* **WHAT IS BEING ASKED**
The records below hold a stretch from the line with "TaNb5N6 (P3m1) by" through the line with "HfZr2N3 (P-3m1, No."; return exactly those lines, ends included, and nothing more.
# # # #
ordered Ta0.5Nb0.5Al3 (C2, No. 5) by MACE-MPA-0 (machine-learned potential) → polycrystalline shear modulus in the Voigt-Reuss-Hill approximation 116.6 GPa, VRH Young's modulus 281.7 GPa, highest Γ-point phonon frequency of the simulation cell 379.3 1/cm, energy relative to the C2/m ordering with 50% unlike pairs -1.013 meV atom⁻¹
ordered In0.4Ga0.6N (R3m, No. 160) by PET-MAD-S 1.6 (machine-learned potential) → polycrystalline shear modulus in the Voigt-Reuss-Hill approximation 77.59 GPa, VRH Young's modulus 200.9 GPa, elastic stiffness c11 285.0 GPa, elastic stiffness c12 103.9 GPa, elastic stiffness c13 85.44 GPa, elastic stiffness c33 351.1 GPa
ordered GaP0.625As0.375 (Pm, No. 6) by SevenNet-0+D3(BJ) (machine-learned potential) → polycrystalline shear modulus in the Voigt-Reuss-Hill approximation 29.60 GPa, VRH Young's modulus 78.44 GPa
2H-CuAlO2 (P63/mmc) by r2SCAN → polycrystalline shear modulus in the Voigt-Reuss-Hill approximation 88.43 GPa, VRH Young's modulus 229.4 GPa, elastic stiffness c11 319.0 GPa, elastic stiffness c12 81.43 GPa, elastic stiffness c13 90.83 GPa
Ba2ZrPbO6 (P4/mmm, No. 123) by MACE-MPA-0 (machine-learned potential) → polycrystalline shear modulus in the Voigt-Reuss-Hill approximation 64.82 GPa, VRH Young's modulus 164.6 GPa, elastic stiffness c11 223.3 GPa, elastic stiffness c12 66.90 GPa, elastic stiffness c13 67.65 GPa, elastic stiffness c33 220.8 GPa
TaNb5N6 (P3m1) by MACE-MPA-0 (machine-learned potential) → polycrystalline shear modulus in the Voigt-Reuss-Hill approximation 42.67 GPa, VRH Young's modulus 120.3 GPa, elastic stiffness c11 272.2 GPa, elastic stiffness c12 198.6 GPa, elastic stiffness c13 185.3 GPa, elastic stiffness c33 319.1 GPa
FePtPdNi (Pmmm, No. 47) by SevenNet-l3i5 (machine-learned potential) → polycrystalline shear modulus in the Voigt-Reuss-Hill approximation 60.15 GPa, VRH Young's modulus 161.6 GPa
cubic perovskite MgSnO3 by PBE → polycrystalline shear modulus in the Voigt-Reuss-Hill approximation 69.41 GPa, VRH Young's modulus 180.9 GPa, elastic stiffness c11 295.5 GPa, elastic stiffness c12 81.90 GPa, elastic stiffness c44 51.66 GPa
YSc2AlN4 (Cm) by PET-MAD-S 1.6 (machine-learned potential) → polycrystalline shear modulus in the Voigt-Reuss-Hill approximation 111.7 GPa, VRH Young's modulus 275.7 GPa
Zr2CuSe4 (Fd-3m, No. 227) by PET-OMAD-S (machine-learned potential) → polycrystalline shear modulus in the Voigt-Reuss-Hill approximation 17.71 GPa, VRH Young's modulus 49.56 GPa, elastic stiffness c11 108.6 GPa, elastic stiffness c12 68.27 GPa, elastic stiffness c44 16.24 GPa
In5P2As3 (Imm2) by GFN1-xTB (tight binding) → polycrystalline shear modulus in the Voigt-Reuss-Hill approximation 18.39 GPa, VRH Young's modulus 49.91 GPa, Hill-averaged Poisson ratio 0.357, hardness (Vickers, empirical estimate) 2.777 GPa, longitudinal wave speed c_L in a polycrystal 3.983 km/s, isotropic aggregate V_S 1.878 km/s
SnPb2Se2Te (Immm, No. 71) by MACE-MPA-0 (machine-learned potential) → polycrystalline shear modulus in the Voigt-Reuss-Hill approximation 19.02 GPa, VRH Young's modulus 49.42 GPa, Hill-averaged Poisson ratio 0.299, longitudinal wave speed c_L in a polycrystal 3.017 km/s, isotropic aggregate V_S 1.615 km/s, θ_D^el 170.8 K
HfZr2N3 (P-3m1, No. 164) by MACE-MPA-0 (machine-learned potential) → polycrystalline shear modulus in the Voigt-Reuss-Hill approximation 129.2 GPa, VRH Young's modulus 332.3 GPa, elastic stiffness c11 422.2 GPa, elastic stiffness c12 163.3 GPa, elastic stiffness c13 189.4 GPa, elastic stiffness c33 396.4 GPa
half-Heusler HfCoBi by PET-OMat-S (machine-learned potential) → polycrystalline shear modulus in the Voigt-Reuss-Hill approximation 68.57 GPa, VRH Young's modulus 172.6 GPa, elastic stiffness c11 240.5 GPa, elastic stiffness c12 58.34 GPa, elastic stiffness c44 56.63 GPa, Hill-averaged Poisson ratio 0.258
VNb2TaC4 (R3m, No. 160) by MACE-MPA-0 (machine-learned potential) → polycrystalline shear modulus in the Voigt-Reuss-Hill approximation 186.6 GPa, VRH Young's modulus 468.7 GPa, elastic stiffness c11 564.2 GPa, elastic stiffness c12 185.1 GPa, elastic stiffness c13 219.5 GPa, elastic stiffness c33 508.3 GPa
Ba3Ru2SnO9 (Cmmm, No. 65) by SevenNet-l3i5 (machine-learned potential) → polycrystalline shear modulus in the Voigt-Reuss-Hill approximation 74.34 GPa, VRH Young's modulus 192.1 GPa, Hill-averaged Poisson ratio 0.292, longitudinal wave speed c_L in a polycrystal 6.021 km/s, isotropic aggregate V_S 3.262 km/s, θ_D^el 450.8 K
CaC2-type BaO2 by r²SCAN+rVV10 → polycrystalline shear modulus in the Voigt-Reuss-Hill approximation 41.60 GPa, VRH Young's modulus 106.7 GPa, elastic stiffness c11 142.8 GPa, elastic stiffness c12 76.64 GPa, elastic stiffness c13 35.12 GPa
PtCu5 (C2/m, No. 12) by SevenNet-0 (machine-learned potential) → polycrystalline shear modulus in the Voigt-Reuss-Hill approximation 44.91 GPa, VRH Young's modulus 122.6 GPa
SrEu3O4 (Pm-3m, No. 221) by MACE-MPA-0 (machine-learned potential) → polycrystalline shear modulus in the Voigt-Reuss-Hill approximation 59.64 GPa, VRH Young's modulus 146.0 GPa, elastic stiffness c11 170.2 GPa, elastic stiffness c12 46.92 GPa, elastic stiffness c44 58.36 GPa, Hill-averaged Poisson ratio 0.224
Hg2ZnTe3 (P3m1, No. 156) by MACE-MPA-0 (machine-learned potential) → polycrystalline shear modulus in the Voigt-Reuss-Hill approximation 15.48 GPa, VRH Young's modulus 40.80 GPa, elastic stiffness c11 61.07 GPa, elastic stiffness c12 26.79 GPa, elastic stiffness c13 22.17 GPa, elastic stiffness c33 72.21 GPa
Ba2RuTaO6 (P4/mmm, No. 123) by SevenNet-l3i5 (machine-learned potential) → polycrystalline shear modulus in the Voigt-Reuss-Hill approximation 75.40 GPa, VRH Young's modulus 195.7 GPa, elastic stiffness c11 292.0 GPa, elastic stiffness c12 114.7 GPa, elastic stiffness c13 107.0 GPa, elastic stiffness c33 222.8 GPa
ordered Mg0.75Zn0.25O (Pm-3m, No. 221) by PBE → polycrystalline shear modulus in the Voigt-Reuss-Hill approximation 103.4 GPa, VRH Young's modulus 254.1 GPa, energy relative to the Cmmm phase -0.89 meV atom⁻¹
Ti4CP (I-4m2, No. 119) by SevenNet-l3i5 (machine-learned potential) → polycrystalline shear modulus in the Voigt-Reuss-Hill approximation 43.16 GPa, VRH Young's modulus 112.4 GPa, elastic stiffness c11 270.9 GPa, elastic stiffness c12 39.15 GPa, elastic stiffness c13 37.74 GPa, elastic stiffness c33 128.6 GPa
ordered Ga0.5Al0.5P (R3m, No. 160), cell parameters taken from GaAlAs2 by PBE → polycrystalline shear modulus in the Voigt-Reuss-Hill approximation 42.92 GPa, VRH Young's modulus 96.83 GPa, elastic stiffness c11 105.5 GPa, elastic stiffness c12 15.27 GPa, elastic stiffness c13 9.50 GPa
ordered Sn0.5Si0.5O2 (F-43m, No. 216) by PBEsol → polycrystalline shear modulus in the Voigt-Reuss-Hill approximation 22.70 GPa, VRH Young's modulus 63.68 GPa, elastic stiffness c11 124.3 GPa, elastic stiffness c12 101.9 GPa, elastic stiffness c44 36.28 GPa
Cu2AlGaO4 (P-31m) by MACE-MPA-0 (machine-learned potential) → polycrystalline shear modulus in the Voigt-Reuss-Hill approximation 62.28 GPa, VRH Young's modulus 163.8 GPa, highest Γ-point phonon frequency of the simulation cell 707.4 1/cm, configurational energy (P-3m1 ordering taken as zero) 0.449 meV atom⁻¹
Ta3Nb4N7 (I4mm, No. 107) by PET-OMat-S (machine-learned potential) → polycrystalline shear modulus in the Voigt-Reuss-Hill approximation 107.2 GPa, VRH Young's modulus 287.0 GPa, energy relative to the I4/mmm ordering with 57% unlike pairs 4.053 meV atom⁻¹
Tl4C3 (R-3m, No. 166) by PET-OMat-S (machine-learned potential) → polycrystalline shear modulus in the Voigt-Reuss-Hill approximation 28.13 GPa, VRH Young's modulus 73.42 GPa, elastic stiffness c11 123.5 GPa, elastic stiffness c12 55.80 GPa, elastic stiffness c13 32.91 GPa, elastic stiffness c33 88.93 GPa
ordered Sn0.5Ge0.5O2 (Cmmm, No. 65) by PBE → polycrystalline shear modulus in the Voigt-Reuss-Hill approximation 93.09 GPa, VRH Young's modulus 236.9 GPa
antiperovskite Sc3BIn by PET-OMat-S (machine-learned potential) → polycrystalline shear modulus in the Voigt-Reuss-Hill approximation 47.20 GPa, VRH Young's modulus 117.3 GPa, elastic stiffness c11 149.2 GPa, elastic stiffness c12 39.26 GPa, elastic stiffness c44 42.64 GPa, Hill-averaged Poisson ratio 0.242
ordered CdS0.8Te0.2 (I4/m, No. 87) by SevenNet-l3i5 (machine-learned potential) → polycrystalline shear modulus in the Voigt-Reuss-Hill approximation 26.28 GPa, VRH Young's modulus 69.01 GPa, elastic stiffness c11 97.40 GPa, elastic stiffness c12 44.36 GPa, elastic stiffness c13 42.93 GPa, elastic stiffness c33 98.78 GPa
W5Ta (Cmmm, No. 65) by EAM (force field) → polycrystalline shear modulus in the Voigt-Reuss-Hill approximation 137.5 GPa, VRH Young's modulus 355.8 GPa, Hill-averaged Poisson ratio 0.293, longitudinal wave speed c_L in a polycrystal 4.995 km/s, isotropic aggregate V_S 2.700 km/s, θ_D^el 355.0 K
# # # #
* **WORKED SOLUTION**
TaNb5N6 (P3m1) by MACE-MPA-0 (machine-learned potential) → polycrystalline shear modulus in the Voigt-Reuss-Hill approximation 42.67 GPa, VRH Young's modulus 120.3 GPa, elastic stiffness c11 272.2 GPa, elastic stiffness c12 198.6 GPa, elastic stiffness c13 185.3 GPa, elastic stiffness c33 319.1 GPa
FePtPdNi (Pmmm, No. 47) by SevenNet-l3i5 (machine-learned potential) → polycrystalline shear modulus in the Voigt-Reuss-Hill approximation 60.15 GPa, VRH Young's modulus 161.6 GPa
cubic perovskite MgSnO3 by PBE → polycrystalline shear modulus in the Voigt-Reuss-Hill approximation 69.41 GPa, VRH Young's modulus 180.9 GPa, elastic stiffness c11 295.5 GPa, elastic stiffness c12 81.90 GPa, elastic stiffness c44 51.66 GPa
YSc2AlN4 (Cm) by PET-MAD-S 1.6 (machine-learned potential) → polycrystalline shear modulus in the Voigt-Reuss-Hill approximation 111.7 GPa, VRH Young's modulus 275.7 GPa
Zr2CuSe4 (Fd-3m, No. 227) by PET-OMAD-S (machine-learned potential) → polycrystalline shear modulus in the Voigt-Reuss-Hill approximation 17.71 GPa, VRH Young's modulus 49.56 GPa, elastic stiffness c11 108.6 GPa, elastic stiffness c12 68.27 GPa, elastic stiffness c44 16.24 GPa
In5P2As3 (Imm2) by GFN1-xTB (tight binding) → polycrystalline shear modulus in the Voigt-Reuss-Hill approximation 18.39 GPa, VRH Young's modulus 49.91 GPa, Hill-averaged Poisson ratio 0.357, hardness (Vickers, empirical estimate) 2.777 GPa, longitudinal wave speed c_L in a polycrystal 3.983 km/s, isotropic aggregate V_S 1.878 km/s
SnPb2Se2Te (Immm, No. 71) by MACE-MPA-0 (machine-learned potential) → polycrystalline shear modulus in the Voigt-Reuss-Hill approximation 19.02 GPa, VRH Young's modulus 49.42 GPa, Hill-averaged Poisson ratio 0.299, longitudinal wave speed c_L in a polycrystal 3.017 km/s, isotropic aggregate V_S 1.615 km/s, θ_D^el 170.8 K
HfZr2N3 (P-3m1, No. 164) by MACE-MPA-0 (machine-learned potential) → polycrystalline shear modulus in the Voigt-Reuss-Hill approximation 129.2 GPa, VRH Young's modulus 332.3 GPa, elastic stiffness c11 422.2 GPa, elastic stiffness c12 163.3 GPa, elastic stiffness c13 189.4 GPa, elastic stiffness c33 396.4 GPa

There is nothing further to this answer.